INSTRUCTIONS FOR THE TASK: Scanning the entries below, copy every line that contains the word "edges".

INPUT DATA:

Estimates from a network trained on simulations for possibly hypothetical materials:

With ML-r2SCAN+rVV10 with HSE06 band edges, we obtain for the Vac_Se defect in Na₆Ta₂Al₂ZnSe₁₂ [Pm] (remark: further charges may be stable) a (+1/0) charge transition level above the VBM of 1.50 eV.
With ML-HSE, we obtain for the Br_Te defect in ZnCdSn₂Te₂S₂ [P2₁] (remark: further charges may be stable) a (+1/0) charge transition level above the VBM of 1.41 eV.
Calculations on the Se_P defect in MgP₂ [C2/c] with ML-HSE (remark: further charges may be stable) yield a (+1/0) charge transition level above the VBM of 1.21 eV.
Calculations on the Vac_As defect in ordered AlAs₀.₇₅P₀.₂₅ [Pmm2] with ML-HSE (remark: further charges may be stable) yield a (+1/0) charge transition level above the VBM of 1.31 eV.
With ML-HSE, we obtain for O vacancy in HfNb(PO4)3 [R3c] (remark: further charges may be stable) a (+1/0) charge transition level above the VBM of 3.59 eV.
With ML-HSE, we obtain for vanadium on the Mg site in AgMg₂GaS₄ [I4̄2m] (remark: further charges may be stable) a (+1/0) charge transition level above the VBM of 1.61 eV.
With ML-r2SCAN with HSE06 band edges, we obtain for the Naᵢ defect in Na₂NbIO₇ [Imma] (remark: further charges may be stable) a (+1/0) charge transition level above the VBM of 3.08 eV.
With ML-DD-RSH-CAM, we obtain for interstitial H in PtO2N2 [R-3m] (remark: further charges may be stable) a (+1/0) charge transition level above the VBM of 2.73 eV.
Calculations on Sb on Ga's site in Ga2SbP [I-42d] with ML-HSE (remark: further charges may be stable) yield a (+1/0) charge transition level above the VBM of 0.92 eV.
With ML-r2SCAN+rVV10 with HSE06 band edges, we obtain for the Vac_Zn defect in CaZn₂Br₆·6H₂O [C2/m] (remark: further charges may be stable) a (+1/0) charge transition level above the VBM of 1.02 eV.
With ML-r2SCAN with HSE06 band edges, we obtain for interstitial Ca in CaSnO3 [P-1] (remark: further charges may be stable) a (+1/0) charge transition level above the VBM of 3.85 eV.
Calculations on the Inᵢ defect in MgIn₂O₄ [R3̄m] with ML-r2SCAN+rVV10 with HSE06 band edges (remark: further charges may be stable) yield a (+1/0) charge transition level above the VBM of 2.75 eV.
Calculations on the Hᵢ defect in CaC₂O₄ [Pmna] with ML-DD-RSH-CAM (remark: further charges may be stable) yield a (+1/0) charge transition level above the VBM of 5.21 eV.
With ML-HSE, we obtain for the As_Se defect in Nd₁₀Se₁₉ [P4₂/n] (remark: further charges may be stable; 4f levels left out) a (+1/0) charge transition level above the VBM of 0.13 eV.
Calculations on the Te_Sb defect in Ag₃SbSe₂S₂ [C2] with ML-r2SCAN+rVV10 with HSE06 band edges (remark: further charges may be stable) yield a (+1/0) charge transition level above the VBM of 0.73 eV.
Calculations on the Mg_Cu defect in KCu₂NbSe₄ [Ama2] with ML-HSE (remark: further charges may be stable) yield a (+1/0) charge transition level above the VBM of 1.50 eV.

OUTPUT OF THE TASK:
With ML-r2SCAN+rVV10 with HSE06 band edges, we obtain for the Vac_Se defect in Na₆Ta₂Al₂ZnSe₁₂ [Pm] (remark: further charges may be stable) a (+1/0) charge transition level above the VBM of 1.50 eV.
With ML-r2SCAN with HSE06 band edges, we obtain for the Naᵢ defect in Na₂NbIO₇ [Imma] (remark: further charges may be stable) a (+1/0) charge transition level above the VBM of 3.08 eV.
With ML-r2SCAN+rVV10 with HSE06 band edges, we obtain for the Vac_Zn defect in CaZn₂Br₆·6H₂O [C2/m] (remark: further charges may be stable) a (+1/0) charge transition level above the VBM of 1.02 eV.
With ML-r2SCAN with HSE06 band edges, we obtain for interstitial Ca in CaSnO3 [P-1] (remark: further charges may be stable) a (+1/0) charge transition level above the VBM of 3.85 eV.
Calculations on the Inᵢ defect in MgIn₂O₄ [R3̄m] with ML-r2SCAN+rVV10 with HSE06 band edges (remark: further charges may be stable) yield a (+1/0) charge transition level above the VBM of 2.75 eV.
Calculations on the Te_Sb defect in Ag₃SbSe₂S₂ [C2] with ML-r2SCAN+rVV10 with HSE06 band edges (remark: further charges may be stable) yield a (+1/0) charge transition level above the VBM of 0.73 eV.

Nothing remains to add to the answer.